Task goal »
Which lines of the data below hold "splitting"? Copy each of them.

Stored data:
========================================================================

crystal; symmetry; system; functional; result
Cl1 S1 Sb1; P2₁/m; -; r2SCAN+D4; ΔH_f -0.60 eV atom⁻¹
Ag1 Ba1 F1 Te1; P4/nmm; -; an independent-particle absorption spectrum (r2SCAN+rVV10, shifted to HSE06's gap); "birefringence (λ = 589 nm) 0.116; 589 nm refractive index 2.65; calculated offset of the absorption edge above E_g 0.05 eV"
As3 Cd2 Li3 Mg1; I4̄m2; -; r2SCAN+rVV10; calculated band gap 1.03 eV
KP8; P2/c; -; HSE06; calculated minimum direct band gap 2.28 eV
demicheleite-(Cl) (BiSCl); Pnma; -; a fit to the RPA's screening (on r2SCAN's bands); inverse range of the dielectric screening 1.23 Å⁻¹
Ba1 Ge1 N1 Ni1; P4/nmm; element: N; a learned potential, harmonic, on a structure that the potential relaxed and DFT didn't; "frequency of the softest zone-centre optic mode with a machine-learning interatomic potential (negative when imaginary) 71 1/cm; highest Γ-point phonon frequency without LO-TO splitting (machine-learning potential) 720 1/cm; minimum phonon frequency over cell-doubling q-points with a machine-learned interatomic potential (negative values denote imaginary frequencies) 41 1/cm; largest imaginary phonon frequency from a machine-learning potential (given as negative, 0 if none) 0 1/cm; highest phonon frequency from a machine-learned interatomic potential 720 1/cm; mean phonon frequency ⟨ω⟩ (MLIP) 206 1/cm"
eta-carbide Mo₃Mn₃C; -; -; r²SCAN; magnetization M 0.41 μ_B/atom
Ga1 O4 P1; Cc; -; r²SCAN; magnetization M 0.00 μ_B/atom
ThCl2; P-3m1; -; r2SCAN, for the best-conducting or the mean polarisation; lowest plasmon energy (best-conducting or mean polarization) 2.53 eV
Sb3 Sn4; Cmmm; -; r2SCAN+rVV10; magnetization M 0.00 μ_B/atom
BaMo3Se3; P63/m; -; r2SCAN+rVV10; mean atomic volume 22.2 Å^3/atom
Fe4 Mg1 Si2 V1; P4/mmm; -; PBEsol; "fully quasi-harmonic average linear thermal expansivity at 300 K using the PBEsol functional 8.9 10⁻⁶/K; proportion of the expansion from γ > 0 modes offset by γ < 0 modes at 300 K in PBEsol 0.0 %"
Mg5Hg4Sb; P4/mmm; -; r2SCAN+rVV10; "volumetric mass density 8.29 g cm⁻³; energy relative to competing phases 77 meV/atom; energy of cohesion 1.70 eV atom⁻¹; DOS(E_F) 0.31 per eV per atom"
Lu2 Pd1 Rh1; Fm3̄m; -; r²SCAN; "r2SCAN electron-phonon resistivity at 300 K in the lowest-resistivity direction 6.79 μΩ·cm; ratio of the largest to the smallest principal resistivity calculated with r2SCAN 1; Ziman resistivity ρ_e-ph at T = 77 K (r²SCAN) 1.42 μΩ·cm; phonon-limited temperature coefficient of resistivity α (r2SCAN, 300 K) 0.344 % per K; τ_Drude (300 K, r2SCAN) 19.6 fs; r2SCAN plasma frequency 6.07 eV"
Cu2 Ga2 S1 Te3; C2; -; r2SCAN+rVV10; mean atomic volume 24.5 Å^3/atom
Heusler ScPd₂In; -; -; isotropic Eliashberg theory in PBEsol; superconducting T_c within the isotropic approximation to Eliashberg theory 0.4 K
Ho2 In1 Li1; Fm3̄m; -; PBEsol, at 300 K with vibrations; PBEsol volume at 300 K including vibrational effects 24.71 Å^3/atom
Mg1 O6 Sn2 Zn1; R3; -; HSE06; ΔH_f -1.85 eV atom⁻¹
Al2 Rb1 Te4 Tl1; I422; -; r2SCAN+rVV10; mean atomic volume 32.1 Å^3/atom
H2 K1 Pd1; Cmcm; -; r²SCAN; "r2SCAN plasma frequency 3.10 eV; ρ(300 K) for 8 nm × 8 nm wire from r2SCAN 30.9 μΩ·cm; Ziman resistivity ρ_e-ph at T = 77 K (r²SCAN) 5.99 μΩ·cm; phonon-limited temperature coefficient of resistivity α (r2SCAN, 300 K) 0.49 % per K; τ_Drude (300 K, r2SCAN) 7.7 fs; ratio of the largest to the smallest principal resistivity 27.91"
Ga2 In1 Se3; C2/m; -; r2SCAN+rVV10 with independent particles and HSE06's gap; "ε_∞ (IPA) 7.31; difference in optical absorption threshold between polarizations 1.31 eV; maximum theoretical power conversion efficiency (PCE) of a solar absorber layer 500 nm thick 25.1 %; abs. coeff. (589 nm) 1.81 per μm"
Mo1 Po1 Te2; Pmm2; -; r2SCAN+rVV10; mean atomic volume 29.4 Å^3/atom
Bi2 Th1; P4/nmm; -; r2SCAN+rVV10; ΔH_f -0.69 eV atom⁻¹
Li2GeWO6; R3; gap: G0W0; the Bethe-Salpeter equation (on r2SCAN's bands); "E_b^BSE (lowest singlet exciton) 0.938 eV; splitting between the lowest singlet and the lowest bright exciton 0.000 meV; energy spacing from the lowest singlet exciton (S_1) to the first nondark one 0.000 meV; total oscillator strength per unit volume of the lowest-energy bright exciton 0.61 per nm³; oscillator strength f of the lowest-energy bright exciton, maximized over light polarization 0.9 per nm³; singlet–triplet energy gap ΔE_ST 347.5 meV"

========================================================================

Solution to this problem »
Ba1 Ge1 N1 Ni1; P4/nmm; element: N; a learned potential, harmonic, on a structure that the potential relaxed and DFT didn't; "frequency of the softest zone-centre optic mode with a machine-learning interatomic potential (negative when imaginary) 71 1/cm; highest Γ-point phonon frequency without LO-TO splitting (machine-learning potential) 720 1/cm; minimum phonon frequency over cell-doubling q-points with a machine-learned interatomic potential (negative values denote imaginary frequencies) 41 1/cm; largest imaginary phonon frequency from a machine-learning potential (given as negative, 0 if none) 0 1/cm; highest phonon frequency from a machine-learned interatomic potential 720 1/cm; mean phonon frequency ⟨ω⟩ (MLIP) 206 1/cm"
Li2GeWO6; R3; gap: G0W0; the Bethe-Salpeter equation (on r2SCAN's bands); "E_b^BSE (lowest singlet exciton) 0.938 eV; splitting between the lowest singlet and the lowest bright exciton 0.000 meV; energy spacing from the lowest singlet exciton (S_1) to the first nondark one 0.000 meV; total oscillator strength per unit volume of the lowest-energy bright exciton 0.61 per nm³; oscillator strength f of the lowest-energy bright exciton, maximized over light polarization 0.9 per nm³; singlet–triplet energy gap ΔE_ST 347.5 meV"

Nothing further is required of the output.